[Your assignment]:
Where a line below includes the word "barium", copy that line.

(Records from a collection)
Computed values

r2SCAN+rVV10 predicts that Sn5AsTe4 (space group I4) has a minimum Sn–As interatomic distance of 2.79 Å and a minimum Sn–Te interatomic distance of 3.05 Å.
r2SCAN predicts that ClLa₃O₃ (space group R-3) has a minimum La–O interatomic distance of 2.38 Å and a minimum La–Cl interatomic distance of 3.16 Å.
r2SCAN+rVV10 gives C₈H₇F₃O (space group P2₁2₁2₁) a minimum H–O interatomic distance of 0.98 Å, a minimum C–H interatomic distance of 1.08 Å, a minimum C–F interatomic distance of 1.34 Å and a shortest C–C distance of 1.39 Å.
r2SCAN gives La2Ni5Ga3 (space group Ibam) a minimum Ni–Ga interatomic distance of 2.39 Å, a shortest Ni–Ni distance of 2.41 Å and a minimum La–Ni interatomic distance of 3.05 Å.
r2SCAN predicts that FeNi3Ge (space group C2/c) has a minimum Ni–Ge interatomic distance of 2.42 Å and a minimum Fe–Ni interatomic distance of 2.43 Å.
r2SCAN gives Ni4Zn5 (space group I4/mmm) a shortest Ni–Ni distance of 2.49 Å and a minimum Ni–Zn interatomic distance of 2.50 Å.
r2SCAN+rVV10 gives Ba₄Cl₂Ge₃S₉ (space group P6₃) a minimum Ge–S interatomic distance of 2.16 Å and a minimum Ba–Cl interatomic distance of 2.96 Å.
r2SCAN+rVV10 predicts that Ag₄Ge₂Te₅ (space group R-3m) has a minimum Ag–Te interatomic distance of 2.70 Å and a minimum Ge–Te interatomic distance of 2.96 Å.
r2SCAN predicts that the Zr-Ni-Al compound Zr₄Ni₂Al₅ (space group P2/m) has a shortest Ni–Ni distance of 2.51 Å, a minimum Ni–Al interatomic distance of 2.61 Å, a minimum Zr–Ni interatomic distance of 2.62 Å and a shortest Al–Al distance of 2.69 Å.
r2SCAN gives BeFO₄PRa (space group Cc) a minimum P–O interatomic distance of 1.52 Å, a minimum Be–F interatomic distance of 1.56 Å and a minimum Ra–O interatomic distance of 2.84 Å.
r2SCAN predicts that As₄Hf₂Ni₂Pd₂Ti (space group Pm) has a minimum Ni–As interatomic distance of 2.37 Å, a minimum Pd–As interatomic distance of 2.49 Å, a minimum Ti–As interatomic distance of 2.49 Å and a minimum Hf–As interatomic distance of 2.71 Å.
r2SCAN gives the barium magnesium silicide BaMg₄Si₃ (space group P4/mmm) a shortest Si–Si distance of 2.45 Å, a minimum Mg–Si interatomic distance of 2.75 Å and a minimum Ba–Si interatomic distance of 3.48 Å.
r2SCAN predicts that the iron aluminum silicide FeAl₆Si₂ (space group P-62m) has a minimum Fe–Al interatomic distance of 2.45 Å and a minimum Al–Si interatomic distance of 2.53 Å.
r2SCAN+rVV10 predicts that O₂₉P₈W₃ (space group P-3c1) has a minimum P–O interatomic distance of 1.44 Å and a minimum W–O interatomic distance of 1.89 Å.
r2SCAN gives the barium gold nitride Ba₁₂Au₆N (space group R-3) a minimum Ba–N interatomic distance of 2.81 Å and a minimum Ba–Au interatomic distance of 3.17 Å.
r2SCAN+rVV10 predicts that Gd₂(C₃H₂O₆)₃·6H₂O (space group R32) has a minimum H–O interatomic distance of 0.97 Å, a minimum C–O interatomic distance of 1.25 Å and a minimum Gd–O interatomic distance of 2.36 Å.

[Result of the task]:
r2SCAN gives the barium magnesium silicide BaMg₄Si₃ (space group P4/mmm) a shortest Si–Si distance of 2.45 Å, a minimum Mg–Si interatomic distance of 2.75 Å and a minimum Ba–Si interatomic distance of 3.48 Å.
r2SCAN gives the barium gold nitride Ba₁₂Au₆N (space group R-3) a minimum Ba–N interatomic distance of 2.81 Å and a minimum Ba–Au interatomic distance of 3.17 Å.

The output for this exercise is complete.